### Your goal
Beginning with the line that holds "Nb -3.633 3.467 31.08" in the data below, give again every line through the one that holds "Nb -4.613 5.769 32.95", exactly as written.
Data records Start Marker
Relaxed structures: P4/mbm Nb3Si2(111) on Fm-3m K2O(110)

2 cells of Nb3Si2(111) on 4 of K2O(110), with [10-1] along [1-1-2]; the film is strained by +3.6% and −2.4% in the plane and −0.3% along its normal. The learned potential PET-MAD placed the film on the substrate, for up to three pairs of terminations. DFT then relaxed up to 6 Å on each side of the interface, with the rest of the substrate held and the rest of the film rigid, and the same atoms of each slab alone.

The interface (72 K, 60 Nb, 36 O and 40 Si atoms), relaxed in r2SCAN+rVV10:
208
Lattice="4.477 6.3315 0 -13.4311 6.3315 0 0 0 48" pbc="T T F"
K -2.238 1.493 7.125
K -6.712 4.839 7.123
K -2.235 4.839 7.123
K 2.242 4.839 7.123
K -11.192 7.825 7.125
K -6.715 7.825 7.125
K -2.238 7.825 7.125
K -6.712 11.17 7.123
O -8.957 6.33 7.402
O -4.48 6.33 7.402
O -0.002 6.33 7.402
O 4.475 6.33 7.402
O -2.243 3.165 9.316
O 2.234 3.165 9.316
O -6.72 9.497 9.316
O -2.243 9.497 9.316
K -0.002 1.598 9.449
K -8.956 7.929 9.449
K -4.479 7.929 9.449
K -0.002 7.929 9.449
K -8.953 4.733 9.453
K -4.476 4.733 9.453
K 0.001 4.733 9.453
K -8.953 11.064 9.453
O 0 0 11.665
K -2.239 1.583 11.665
K -6.716 4.749 11.665
K -2.239 4.749 11.665
K 2.239 4.749 11.665
O -8.954 6.331 11.665
O -4.477 6.332 11.665
O 0 6.332 11.665
K -11.193 7.914 11.665
K -6.716 7.914 11.665
K -2.239 7.914 11.665
K -6.716 11.08 11.665
K 0 1.583 13.903
O -6.716 3.166 13.903
O -2.239 3.166 13.903
O 2.239 3.166 13.903
K -8.954 4.749 13.903
K -4.477 4.749 13.903
K 0 4.749 13.903
K -8.954 7.914 13.903
K -4.477 7.914 13.903
K 0 7.914 13.903
O -6.716 9.497 13.903
K -8.954 11.08 13.903
O 0 0 16.142
K -2.239 1.583 16.142
K -6.716 4.749 16.142
K -2.239 4.749 16.142
K 2.239 4.749 16.142
O -8.954 6.331 16.142
O -4.477 6.332 16.142
O 0 6.332 16.142
K -11.193 7.914 16.142
K -6.716 7.914 16.142
K -2.239 7.914 16.142
K -6.716 11.08 16.142
K 0 1.583 18.38
O -6.716 3.166 18.38
O -2.239 3.166 18.38
O 2.239 3.166 18.38
K -8.954 4.749 18.38
K -4.477 4.749 18.38
K 0 4.749 18.38
K -8.954 7.914 18.38
K -4.477 7.914 18.38
K 0 7.914 18.38
O -6.716 9.497 18.38
K -8.954 11.08 18.38
K -6.722 4.8 20.447
O -4.514 6.391 20.419
K -2.306 1.576 20.604
K -2.254 4.785 20.551
O -8.944 6.323 20.566
K -2.186 7.919 20.583
K 2.301 4.746 20.709
O 0.011 6.328 20.68
K -6.923 7.957 20.688
K -6.721 11.143 20.73
O -0.004 0.027 20.752
K -11.001 7.944 20.826
K -4.531 8.245 22.387
K -4.56 4.819 22.497
K -0.067 1.762 22.685
O -6.712 3.289 22.67
O -2.202 3.182 22.822
K -0.093 4.868 22.817
K -8.648 5.054 22.843
K -0.035 8.125 23.01
O 2.09 3.303 23.107
O -6.618 10.021 23.213
K -8.894 11.297 23.208
O -4.388 6.567 24.192
K -9.088 8.523 24.256
K -2.465 5.046 24.777
K -2.678 8.303 24.936
K -6.013 8.184 25.134
K 1.812 5.013 25.21
K -10.391 5.336 25.376
O -0.276 6.789 25.447
K -6.077 5.083 25.472
K 0.947 1.991 25.593
K -2.422 1.893 25.661
O -8.223 6.653 25.939
O 3.9 6.269 25.96
Nb -0.634 6.788 27.317
Si -9.924 9.333 27.511
Si -3.178 6.153 27.595
Nb -7.447 9.958 27.601
Nb -8.314 7.146 27.751
Nb -9.369 12.048 27.774
Nb -1.667 4.099 28.431
Nb -2.847 8.7 28.398
Nb -4.484 4.004 28.486
Nb 1.363 4.125 28.504
Nb -11.183 7.178 28.526
Nb -5.334 7.257 28.538
Si -0.179 1.944 28.702
Si -6.904 5.038 28.75
Nb 1.861 7.526 29.286
Nb -4.924 10.676 29.257
Si -0.107 5.761 29.716
Si -0.663 8.111 29.654
Si -6.912 8.836 29.718
Si -7.462 11.31 29.683
Nb -2.625 6.329 30.18
Nb -9.355 9.483 30.163
Si 1.588 2.439 30.425
Si -5.124 5.568 30.446
Nb -6.578 3.392 31.119
Nb -3.633 3.467 31.08
Nb -0.689 3.55 31.11
Nb 1.997 5.066 31.055
Nb -10.344 6.648 31.056
Nb -7.399 6.664 31.121
Nb -4.753 8.232 31.082
Nb 0.148 0.295 31.151
Si -2.161 1.357 31.772
Si -8.878 4.53 31.755
Nb -0.143 6.974 32.07
Nb -6.849 10.126 32.055
Si -2.102 5.176 32.513
Si -2.643 7.563 32.516
Si -8.821 8.337 32.488
Si -9.355 10.736 32.49
Nb -4.613 5.769 32.95
Nb -11.329 8.935 32.95
Si -0.354 1.89 33.226
Si -7.07 5.056 33.226
Nb -5.595 2.93 33.906
Nb -2.648 2.983 33.9
Nb 0.001 4.511 33.905
Nb 2.649 6.042 33.909
Nb -12.311 6.095 33.906
Nb -9.364 6.148 33.9
Nb -6.715 7.677 33.905
Nb -4.067 9.208 33.909
Si 0.355 7.133 34.584
Si -6.361 10.298 34.584
Nb -2.102 6.42 34.858
Nb -8.817 9.586 34.858
Si 2.112 3.857 35.306
Si -4.077 4.61 35.315
Si -4.603 7.023 35.306
Si -10.793 7.776 35.315
Nb 0.127 2.049 35.737
Nb -6.588 5.214 35.737
Si -2.327 1.32 36.003
Si -9.043 4.486 36.003
Nb -4.619 2.414 36.688
Nb -1.984 3.967 36.721
Nb 0.678 5.492 36.709
Nb 3.617 5.528 36.726
Nb -11.335 5.58 36.688
Nb -8.699 7.132 36.721
Nb -6.037 8.658 36.709
Nb -3.099 8.694 36.726
Si -1.581 6.597 37.449
Si -8.297 9.762 37.449
Nb -4.074 5.864 37.643
Nb -10.789 9.03 37.643
Si 0.123 3.291 38.077
Si -6.053 4.051 38.074
Si -6.593 6.456 38.077
Si -12.769 7.217 38.074
Nb -1.905 1.48 38.489
Nb -8.621 4.645 38.489
Si 0.214 7.096 39.342
Si -6.501 10.262 39.342
Nb -1.349 4.866 39.446
Nb -8.065 8.032 39.446
Nb -2.182 8.23 39.443
Nb -8.898 11.396 39.443
Nb -3.943 3.442 39.502
Nb 1.691 4.934 39.505
Nb -10.659 6.608 39.502
Nb -5.025 8.099 39.505
Nb 0.569 2.108 40.299
Nb -6.146 5.273 40.299
Si -3.595 6.019 40.297
Si -10.311 9.185 40.297
Si -1.892 2.707 40.905
Si -8.608 5.872 40.905
Si 3.106 6.705 40.881
Si -3.61 9.871 40.881

The strained slab of P4/mbm Nb3Si2(111) alone (60 Nb and 40 Si atoms), relaxed in r2SCAN+rVV10:
100
Lattice="4.477 6.3315 0 -13.4311 6.3315 0 0 0 26.88" pbc="T T F"
Si -3.21 6.123 6.744
Si -9.926 9.289 6.744
Nb -0.723 6.836 6.792
Nb -7.439 10.004 6.792
Nb 3.866 5.513 7.602
Nb -2.85 8.679 7.602
Nb -4.532 4.002 7.732
Nb -1.736 4.079 7.66
Nb 1.319 4.094 7.715
Nb -11.248 7.167 7.732
Nb -8.452 7.245 7.66
Nb -5.396 7.26 7.715
Si -0.241 1.879 7.801
Si -6.956 5.045 7.801
Nb 1.813 7.506 8.511
Nb -4.903 10.672 8.511
Si -0.162 5.729 8.973
Si -0.709 8.121 8.964
Si -6.877 8.895 8.972
Si -7.424 11.287 8.964
Nb -2.685 6.324 9.409
Nb -9.4 9.49 9.409
Si 1.526 2.416 9.659
Si -5.189 5.582 9.659
Nb -3.674 3.483 10.326
Nb 1.939 5.059 10.328
Nb -10.389 6.649 10.326
Nb -4.777 8.224 10.327
Nb 0.099 0.228 10.381
Nb -6.617 3.394 10.38
Nb -0.735 3.547 10.353
Nb -7.451 6.713 10.353
Si -2.199 1.362 11.012
Si -8.915 4.528 11.012
Nb -0.176 6.959 11.319
Nb -6.892 10.125 11.319
Si -2.147 5.173 11.754
Si -2.686 7.556 11.761
Si -8.863 8.339 11.754
Si -9.401 10.722 11.761
Nb -4.656 5.763 12.2
Nb -11.372 8.929 12.2
Si -0.397 1.884 12.476
Si -7.112 5.049 12.476
Nb -2.691 2.976 13.149
Nb -9.406 6.142 13.149
Nb -5.638 2.923 13.155
Nb -0.042 4.505 13.155
Nb 2.606 6.036 13.159
Nb -12.354 6.089 13.155
Nb -6.758 7.67 13.155
Nb -4.11 9.201 13.159
Si 0.312 7.126 13.834
Si -6.403 10.292 13.834
Nb -2.145 6.414 14.108
Nb -8.86 9.58 14.108
Si 2.069 3.851 14.556
Si -4.12 4.603 14.565
Si -4.646 7.016 14.556
Si -10.835 7.769 14.565
Nb 0.085 2.042 14.986
Nb -6.631 5.208 14.986
Si -2.37 1.314 15.253
Si -9.085 4.48 15.253
Nb -4.662 2.408 15.937
Nb -11.377 5.573 15.937
Nb -2.027 3.96 15.971
Nb 0.636 5.486 15.959
Nb 3.574 5.522 15.976
Nb -8.742 7.126 15.971
Nb -6.08 8.651 15.959
Nb -3.142 8.688 15.976
Si -1.624 6.59 16.699
Si -8.339 9.756 16.699
Nb -4.117 5.858 16.892
Nb -10.832 9.024 16.892
Si 0.62 0.879 17.324
Si 0.08 3.284 17.327
Si -6.096 4.045 17.324
Si -6.636 6.45 17.327
Nb -1.948 1.473 17.739
Nb -8.663 4.639 17.739
Si 0.172 7.09 18.592
Si -6.544 10.256 18.592
Nb -1.392 4.86 18.696
Nb -8.108 8.026 18.696
Nb -2.225 8.224 18.692
Nb -8.941 11.389 18.692
Nb -3.986 3.436 18.752
Nb 1.648 4.927 18.754
Nb -10.702 6.601 18.752
Nb -5.068 8.093 18.754
Nb 0.526 2.101 19.549
Nb -6.189 5.267 19.549
Si -3.638 6.013 19.546
Si -10.354 9.179 19.546
Si 3.063 6.698 20.131
Si -3.653 9.864 20.131
Si -1.935 2.7 20.155
Si -8.65 5.866 20.155

The interface (72 K, 60 Nb, 36 O and 40 Si atoms), relaxed in r2SCAN+rVV10:
208
Lattice="4.477 6.3315 0 -13.4311 6.3315 0 0 0 48" pbc="T T F"
K -2.238 1.493 7.159
K -6.712 4.839 7.157
K -2.235 4.839 7.157
K 2.242 4.839 7.157
K -11.192 7.825 7.159
K -6.715 7.825 7.159
K -2.238 7.825 7.159
K -6.712 11.17 7.157
O -8.957 6.33 7.436
O -4.48 6.33 7.436
O -0.002 6.33 7.436
O 4.475 6.33 7.436
O -2.243 3.165 9.35
O 2.234 3.165 9.35
O -6.72 9.497 9.35
O -2.243 9.497 9.35
K -0.002 1.598 9.483
K -8.953 4.733 9.487
K -4.476 4.733 9.487
K 0.001 4.733 9.487
K -8.956 7.929 9.483
K -4.479 7.929 9.483
K -0.002 7.929 9.483
K -8.953 11.064 9.487
O 0 0 11.699
K -2.239 1.583 11.699
K -6.716 4.749 11.699
K -2.239 4.749 11.699
K 2.239 4.749 11.699
O -8.954 6.331 11.699
O -4.477 6.332 11.699
O 0 6.332 11.699
K -11.193 7.914 11.699
K -6.716 7.914 11.699
K -2.239 7.914 11.699
K -6.716 11.08 11.699
K 0 1.583 13.937
O -6.716 3.166 13.937
O -2.239 3.166 13.937
O 2.239 3.166 13.937
K -8.954 4.749 13.937
K -4.477 4.749 13.937
K 0 4.749 13.937
K -8.954 7.914 13.937
K -4.477 7.914 13.937
K 0 7.914 13.937
O -6.716 9.497 13.937
K -8.954 11.08 13.937
O 0 0 16.176
K -2.239 1.583 16.176
K -6.716 4.749 16.176
K -2.239 4.749 16.176
K 2.239 4.749 16.176
O -8.954 6.331 16.176
O -4.477 6.332 16.176
O 0 6.332 16.176
K -11.193 7.914 16.176
K -6.716 7.914 16.176
K -2.239 7.914 16.176
K -6.716 11.08 16.176
K 0 1.583 18.414
O -6.716 3.166 18.414
O -2.239 3.166 18.414
O 2.239 3.166 18.414
K -8.954 4.749 18.414
K -4.477 4.749 18.414
K 0 4.749 18.414
K -8.954 7.914 18.414
K -4.477 7.914 18.414
K 0 7.914 18.414
O -6.716 9.497 18.414
K -8.954 11.08 18.414
O -4.515 6.328 20.512
K -2.193 1.549 20.577
K 2.197 4.727 20.587
K -2.276 4.762 20.576
K -2.262 7.889 20.55
K -6.824 4.764 20.716
O 0.019 6.301 20.669
O -8.961 6.414 20.74
K -11.12 7.886 20.65
K -6.793 7.926 20.687
O -8.937 12.606 20.718
K -6.53 11.05 20.866
K -4.451 7.896 22.649
O -2.106 3.093 22.689
K -4.462 4.682 22.693
K -0.063 7.976 22.727
K -9.099 10.857 22.716
K 0.149 1.536 22.816
K -0.089 4.705 22.785
O -2.154 9.361 22.751
O 2.133 3.165 22.891
O -6.86 9.446 23.071
K -8.913 7.686 23.254
K -8.571 4.35 23.825
O -4.07 6.28 24.523
K -2.248 1.415 24.602
K -2.168 7.842 25.137
K -7.432 10.844 25.229
K 1.9 4.369 25.271
K -2.155 4.761 25.263
K -6.088 7.75 25.327
O 3.915 6.116 25.693
O 0.31 6.582 25.729
O -8.017 5.971 25.788
K -5.523 4.808 26.008
K -11.966 7.769 26.175
Si -8.771 5.58 27.189
Si 3.277 6.203 27.262
Si -3.654 9.442 27.448
Si -1.805 2.322 27.468
Nb 0.627 6.83 27.588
Data records End Marker
### Reply to the task
Nb -3.633 3.467 31.08
Nb -0.689 3.55 31.11
Nb 1.997 5.066 31.055
Nb -10.344 6.648 31.056
Nb -7.399 6.664 31.121
Nb -4.753 8.232 31.082
Nb 0.148 0.295 31.151
Si -2.161 1.357 31.772
Si -8.878 4.53 31.755
Nb -0.143 6.974 32.07
Nb -6.849 10.126 32.055
Si -2.102 5.176 32.513
Si -2.643 7.563 32.516
Si -8.821 8.337 32.488
Si -9.355 10.736 32.49
Nb -4.613 5.769 32.95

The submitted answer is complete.